> _YOUR INSTRUCTIONS_:
Of all the lines below, return only those starting with the line holding "LiP6H5C5O is 14.30" and going on through the line holding "Ga2Cu3Ag is 13.88", exactly as written.

#####

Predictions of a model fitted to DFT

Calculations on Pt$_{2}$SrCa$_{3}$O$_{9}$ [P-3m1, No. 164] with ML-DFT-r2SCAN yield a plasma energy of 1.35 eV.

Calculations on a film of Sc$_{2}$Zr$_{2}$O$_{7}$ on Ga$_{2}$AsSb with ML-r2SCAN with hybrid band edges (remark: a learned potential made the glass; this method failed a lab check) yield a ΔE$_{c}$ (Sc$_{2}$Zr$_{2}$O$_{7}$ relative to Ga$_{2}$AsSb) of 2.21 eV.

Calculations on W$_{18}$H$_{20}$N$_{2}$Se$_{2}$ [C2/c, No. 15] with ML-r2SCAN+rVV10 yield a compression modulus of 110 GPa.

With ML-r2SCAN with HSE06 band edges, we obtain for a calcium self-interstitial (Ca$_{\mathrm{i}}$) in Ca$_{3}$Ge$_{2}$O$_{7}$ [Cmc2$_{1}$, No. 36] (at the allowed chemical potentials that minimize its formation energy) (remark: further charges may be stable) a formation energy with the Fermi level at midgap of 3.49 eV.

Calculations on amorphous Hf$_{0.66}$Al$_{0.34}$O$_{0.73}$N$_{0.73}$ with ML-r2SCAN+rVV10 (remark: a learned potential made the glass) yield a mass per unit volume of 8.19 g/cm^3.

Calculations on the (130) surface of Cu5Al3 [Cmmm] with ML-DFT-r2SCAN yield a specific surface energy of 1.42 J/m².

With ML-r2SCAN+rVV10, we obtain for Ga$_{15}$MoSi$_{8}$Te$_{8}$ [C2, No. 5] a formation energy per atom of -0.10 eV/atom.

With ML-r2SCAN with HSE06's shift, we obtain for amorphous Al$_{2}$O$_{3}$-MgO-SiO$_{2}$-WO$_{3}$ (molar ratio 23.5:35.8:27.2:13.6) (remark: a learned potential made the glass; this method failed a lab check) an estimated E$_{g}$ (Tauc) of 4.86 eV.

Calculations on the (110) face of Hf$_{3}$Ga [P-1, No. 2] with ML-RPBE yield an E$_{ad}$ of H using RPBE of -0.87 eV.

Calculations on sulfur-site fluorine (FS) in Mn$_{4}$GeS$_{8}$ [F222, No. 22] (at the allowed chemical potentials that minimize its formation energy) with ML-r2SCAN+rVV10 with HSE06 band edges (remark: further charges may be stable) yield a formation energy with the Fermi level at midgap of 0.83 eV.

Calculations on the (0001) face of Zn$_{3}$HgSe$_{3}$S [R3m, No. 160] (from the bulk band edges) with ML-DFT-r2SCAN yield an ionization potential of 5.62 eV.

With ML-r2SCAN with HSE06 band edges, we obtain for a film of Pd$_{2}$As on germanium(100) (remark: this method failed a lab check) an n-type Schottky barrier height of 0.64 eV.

#####

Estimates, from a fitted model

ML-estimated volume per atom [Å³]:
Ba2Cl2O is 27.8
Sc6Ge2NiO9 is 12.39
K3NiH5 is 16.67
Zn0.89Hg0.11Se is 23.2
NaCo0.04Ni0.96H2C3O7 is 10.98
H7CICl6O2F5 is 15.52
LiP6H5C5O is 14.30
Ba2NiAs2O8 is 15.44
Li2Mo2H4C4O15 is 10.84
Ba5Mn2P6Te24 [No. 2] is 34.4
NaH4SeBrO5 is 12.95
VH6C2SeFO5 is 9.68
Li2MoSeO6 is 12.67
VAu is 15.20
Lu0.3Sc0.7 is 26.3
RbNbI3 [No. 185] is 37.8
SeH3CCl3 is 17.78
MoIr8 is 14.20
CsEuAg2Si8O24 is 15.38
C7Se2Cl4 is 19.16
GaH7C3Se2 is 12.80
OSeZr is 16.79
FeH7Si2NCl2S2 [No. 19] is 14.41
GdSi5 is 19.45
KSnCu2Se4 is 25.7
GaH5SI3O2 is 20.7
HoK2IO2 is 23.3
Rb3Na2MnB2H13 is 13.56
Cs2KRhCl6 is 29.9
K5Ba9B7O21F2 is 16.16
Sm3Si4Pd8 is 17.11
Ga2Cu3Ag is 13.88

#####

> _SOLUTION_:
LiP6H5C5O is 14.30
Ba2NiAs2O8 is 15.44
Li2Mo2H4C4O15 is 10.84
Ba5Mn2P6Te24 [No. 2] is 34.4
NaH4SeBrO5 is 12.95
VH6C2SeFO5 is 9.68
Li2MoSeO6 is 12.67
VAu is 15.20
Lu0.3Sc0.7 is 26.3
RbNbI3 [No. 185] is 37.8
SeH3CCl3 is 17.78
MoIr8 is 14.20
CsEuAg2Si8O24 is 15.38
C7Se2Cl4 is 19.16
GaH7C3Se2 is 12.80
OSeZr is 16.79
FeH7Si2NCl2S2 [No. 19] is 14.41
GdSi5 is 19.45
KSnCu2Se4 is 25.7
GaH5SI3O2 is 20.7
HoK2IO2 is 23.3
Rb3Na2MnB2H13 is 13.56
Cs2KRhCl6 is 29.9
K5Ba9B7O21F2 is 16.16
Sm3Si4Pd8 is 17.11
Ga2Cu3Ag is 13.88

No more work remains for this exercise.